- [Task goal]:
Give again, word for word, every line in the entries below from the line with "Si -3.791 6.019 22.382" up to and including the line with "C 1.465 0.66 3.273", and no other line.

Collection entries:
As -6.22 -2.848 1.405
Na -11.188 -6.488 1.509
Na -2.754 -1.521 1.536
Na -14 -1.566 1.56
Ag -15.41 -8.858 3.402
Ag -7.046 -8.897 3.384
Ag -8.452 -6.478 3.424
Ag -13.935 -6.42 3.352
Ag -15.382 -4.044 3.366
Ag -4.379 -4.033 3.397
Ag -11.256 -1.612 3.449
Ag -9.849 0.772 3.449
Ag -9.837 -4.052 3.488
Ag -12.54 -3.989 3.542
Ag -5.608 -1.593 3.542
Ag -7.065 -4.027 3.559
Na -16.828 -6.423 5.249
Na -8.401 -1.477 5.224
Na -11.271 -6.477 5.253
Na -5.601 -6.549 5.324
As -14.047 -4.865 5.395
As -11.33 -0.019 5.392
As -8.519 -4.926 5.46
Na -10.975 -3.094 6.439
Na -14.138 -8.051 6.695
Na -8.369 -8.095 6.67
Na -5.95 -3.305 6.725
As -11.164 -7.194 8.165
As -8.364 -1.555 8.237
As -5.461 -6.491 8.282
Na -14.102 -4.958 8.35
Na -8.35 -4.947 8.411
Ag -9.903 -2.495 10.014
Ag -11.318 -4.987 10.182
Ag -9.803 -7.252 10.315

As in place of one Na atom (Ag18As13Na17, charge -2), relaxed in r2SCAN:
48
Lattice="-2.8043 -8.0954 6.8101 -8.413 1.6191 6.8101 -8.413 -1.6191 -6.8101" pbc="T T T"
Ag -8.34 -3.21 -3.605
As -8.24 -1.626 -1.627
Na -11.101 -3.225 -1.526
Na -5.424 -2.953 -1.505
As -11.099 -6.428 -1.386
As -13.973 -1.586 -1.425
Na -8.135 -4.691 0.037
As -9.957 -2.45 0.982
Na -7.432 -1.075 1.125
As -8.183 -7.988 1.347
As -5.303 -3.217 1.427
Na -2.87 -1.39 1.38
Na -11.153 -6.558 1.508
Na -14.068 -1.551 1.501
As -12.024 -3.701 1.71
Ag -9.67 -8.867 3.223
Ag -9.833 -4.044 3.224
Ag -7 -3.907 3.235
Ag -11.231 -1.626 3.232
Ag -9.683 0.741 3.214
Ag -12.491 -8.825 3.332
Ag -8.292 -6.391 3.317
Ag -18.149 -4.048 3.336
Ag -15.333 -4.013 3.403
Ag -5.44 -1.572 3.422
Ag -15.299 -8.823 3.45
Ag -13.903 -6.394 3.539
Ag -4.159 -4.038 3.538
Ag -12.516 -3.981 4.152
Na -8.397 -1.631 5.049
Na -10.841 -6.527 5.3
Na -16.828 -6.421 5.254
As -8.368 -4.716 5.25
As -11.031 -0.025 5.26
O -3.095 16.972 20.935
O -6.217 11.512 20.97
O 4.501 11.52 20.977
O 3.165 2.989 21.274
Si -6.27 7.526 21.339
O 3.178 13.737 21.268
Si 4.456 7.53 21.366
Si -6.121 13.049 21.465
Si 4.611 13.058 21.469
Si 0.067 9.288 21.562
O -3.836 10.74 21.582
O 6.877 10.753 21.607
Si 0.051 20.023 21.57
O 2.946 7.129 21.74
O -5.916 9.051 21.748
O 2.944 17.861 21.726
Si 1.677 3.299 21.829
O 1.44 4.91 21.761
O 4.793 9.062 21.766
O -1.526 9.509 21.767
O 9.185 9.523 21.781
Si -2.276 10.939 21.843
Si 8.44 10.955 21.848
Si 1.689 14.033 21.829
O 1.439 15.643 21.766
O -5.295 6.544 22.155
O 5.436 6.565 22.195
Si -3.791 6.019 22.382
Si -3.789 16.744 22.39
Si 2.249 5.99 22.644
Si 2.249 16.729 22.64
O -3.805 4.465 22.843
O -3.811 15.189 22.844
O 0.784 9.055 22.973
O -5.595 13.193 22.988
O 5.126 13.202 22.996
O 0.774 19.807 22.981
O 1.407 2.673 23.289
O -2.085 11.55 23.317
O 8.641 11.579 23.316
O 1.43 13.401 23.289
O 3.394 5.15 23.413
O 3.393 15.894 23.416
O -3.115 6.864 23.585
O -3.081 17.583 23.58
O 1.332 6.649 23.787
Si -4.592 14.155 23.822
Si 6.133 14.164 23.826
O 1.333 17.397 23.778
H 1.846 3.036 24.061
H 1.868 13.766 24.061
Si 0.654 8.046 24.218
Si 0.661 18.791 24.223
O -0.876 7.743 24.541
O -0.863 18.485 24.57
O -3.578 13.229 24.655
O 7.139 13.235 24.667
Si -2.738 11.858 24.752
Si 7.985 11.867 24.754
Si 3.861 5.008 24.941
Si -2.28 7.114 24.947
O -5.433 15.004 24.913
O 5.295 15.021 24.912
Si 3.859 15.742 24.943
Si -2.268 17.841 24.953
O -3.691 10.624 25.215
O 7.039 10.623 25.208
O 1.344 8.702 25.496
O 1.368 19.447 25.492
O 2.72 4.074 25.618
O 3.977 6.446 25.645
O 2.723 14.795 25.613
O 3.967 17.174 25.658
O -2.091 5.713 25.751
O -1.53 12.075 25.799
O 9.192 12.078 25.803

Relaxed structures from a DFT study of C on Si's site near the interface of SiO2 on the polar faces of 4H-SiC

They can include metastable forms and reference structures, such as a clean host or a free molecule. Learned potentials proposed many of the starting structures, and made any amorphous part.

A periodic cell (C92H8O63Si119, charge +2), relaxed in HSE06:
282
Lattice="11.0972 0 0 -0.4268 11.089 0 -0.8096 0.6209 25.9901" pbc="T T T"
C 4.052 4.626 0.52
C 3.165 7.616 0.646
C 7.959 1.037 0.749
C 4.928 1.623 0.664
C 0.964 5.292 0.734
C 6.15 6.854 0.718
C 8.269 9.023 0.714
C 10.847 0.107 0.781
C 1.882 2.373 0.776
C 10.008 3.043 0.809
C 7.026 3.881 0.797
C 9.181 6.06 0.817
C 0.18 8.282 0.82
C 5.301 9.807 0.799
C 2.313 10.55 0.779
Si 3.623 2.89 1.237
Si 2.745 5.845 1.178
Si 5.727 5.122 1.297
Si 7.848 7.314 1.348
Si 4.873 8.076 1.342
Si 7.03 10.313 1.277
Si 1.455 0.652 1.387
Si 6.589 2.165 1.355
Si 0.601 3.571 1.39
Si 8.733 4.312 1.393
Si -0.229 6.577 1.439
Si 1.893 8.808 1.355
Si 9.977 9.493 1.377
Si 4.028 11.032 1.369
Si 9.63 1.356 1.504
C 2.739 5.836 3.146
C 3.614 2.889 3.173
C 5.719 5.103 3.209
C 7.874 7.309 3.24
C 4.878 8.06 3.239
C 7.03 10.294 3.209
C 1.465 0.66 3.273
C 9.598 1.379 3.348
C 6.586 2.138 3.252
C 0.614 3.601 3.277
C 8.729 4.35 3.28
C -0.228 6.564 3.299
C 1.901 8.791 3.255
C 9.998 9.514 3.266
C 4.029 11.022 3.255
Si 5.301 3.377 3.84
Si 2.338 4.117 3.822
Si 7.426 5.593 3.844
Si 4.437 6.331 3.828
Si 6.595 8.551 3.848
Si 6.165 0.41 3.86
Si 3.182 1.169 3.856
Si 0.21 1.887 3.92
Si 8.291 2.623 3.868
Si 10.445 4.84 3.883
Si 1.481 7.06 3.867
Si 9.578 7.798 3.875
Si 3.604 9.292 3.872
Si 0.618 10.018 3.879
Si 8.721 10.737 3.894
C 5.309 3.368 5.748
C 2.336 4.116 5.74
C 4.437 6.33 5.74
C 6.165 0.388 5.757
C 3.185 1.162 5.764
C 0.198 1.891 5.801
C 8.283 2.593 5.781
C 10.436 4.847 5.779
C 7.433 5.591 5.755
C 1.455 7.057 5.791
C 9.584 7.813 5.761
C 6.61 8.527 5.778
C 3.608 9.28 5.773
C 0.625 10.024 5.78
C 8.721 10.74 5.78
Si 8.722 4.362 6.291
Si 1.485 0.663 6.398
Si 9.585 1.373 6.37
Si 6.562 2.109 6.364
Si 3.606 2.882 6.383
Si 0.639 3.621 6.371
Si 5.713 5.1 6.351
Si 2.741 5.833 6.389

- [Answer to this task]:
Si -3.791 6.019 22.382
Si -3.789 16.744 22.39
Si 2.249 5.99 22.644
Si 2.249 16.729 22.64
O -3.805 4.465 22.843
O -3.811 15.189 22.844
O 0.784 9.055 22.973
O -5.595 13.193 22.988
O 5.126 13.202 22.996
O 0.774 19.807 22.981
O 1.407 2.673 23.289
O -2.085 11.55 23.317
O 8.641 11.579 23.316
O 1.43 13.401 23.289
O 3.394 5.15 23.413
O 3.393 15.894 23.416
O -3.115 6.864 23.585
O -3.081 17.583 23.58
O 1.332 6.649 23.787
Si -4.592 14.155 23.822
Si 6.133 14.164 23.826
O 1.333 17.397 23.778
H 1.846 3.036 24.061
H 1.868 13.766 24.061
Si 0.654 8.046 24.218
Si 0.661 18.791 24.223
O -0.876 7.743 24.541
O -0.863 18.485 24.57
O -3.578 13.229 24.655
O 7.139 13.235 24.667
Si -2.738 11.858 24.752
Si 7.985 11.867 24.754
Si 3.861 5.008 24.941
Si -2.28 7.114 24.947
O -5.433 15.004 24.913
O 5.295 15.021 24.912
Si 3.859 15.742 24.943
Si -2.268 17.841 24.953
O -3.691 10.624 25.215
O 7.039 10.623 25.208
O 1.344 8.702 25.496
O 1.368 19.447 25.492
O 2.72 4.074 25.618
O 3.977 6.446 25.645
O 2.723 14.795 25.613
O 3.967 17.174 25.658
O -2.091 5.713 25.751
O -1.53 12.075 25.799
O 9.192 12.078 25.803

Relaxed structures from a DFT study of C on Si's site near the interface of SiO2 on the polar faces of 4H-SiC

They can include metastable forms and reference structures, such as a clean host or a free molecule. Learned potentials proposed many of the starting structures, and made any amorphous part.

A periodic cell (C92H8O63Si119, charge +2), relaxed in HSE06:
282
Lattice="11.0972 0 0 -0.4268 11.089 0 -0.8096 0.6209 25.9901" pbc="T T T"
C 4.052 4.626 0.52
C 3.165 7.616 0.646
C 7.959 1.037 0.749
C 4.928 1.623 0.664
C 0.964 5.292 0.734
C 6.15 6.854 0.718
C 8.269 9.023 0.714
C 10.847 0.107 0.781
C 1.882 2.373 0.776
C 10.008 3.043 0.809
C 7.026 3.881 0.797
C 9.181 6.06 0.817
C 0.18 8.282 0.82
C 5.301 9.807 0.799
C 2.313 10.55 0.779
Si 3.623 2.89 1.237
Si 2.745 5.845 1.178
Si 5.727 5.122 1.297
Si 7.848 7.314 1.348
Si 4.873 8.076 1.342
Si 7.03 10.313 1.277
Si 1.455 0.652 1.387
Si 6.589 2.165 1.355
Si 0.601 3.571 1.39
Si 8.733 4.312 1.393
Si -0.229 6.577 1.439
Si 1.893 8.808 1.355
Si 9.977 9.493 1.377
Si 4.028 11.032 1.369
Si 9.63 1.356 1.504
C 2.739 5.836 3.146
C 3.614 2.889 3.173
C 5.719 5.103 3.209
C 7.874 7.309 3.24
C 4.878 8.06 3.239
C 7.03 10.294 3.209
C 1.465 0.66 3.273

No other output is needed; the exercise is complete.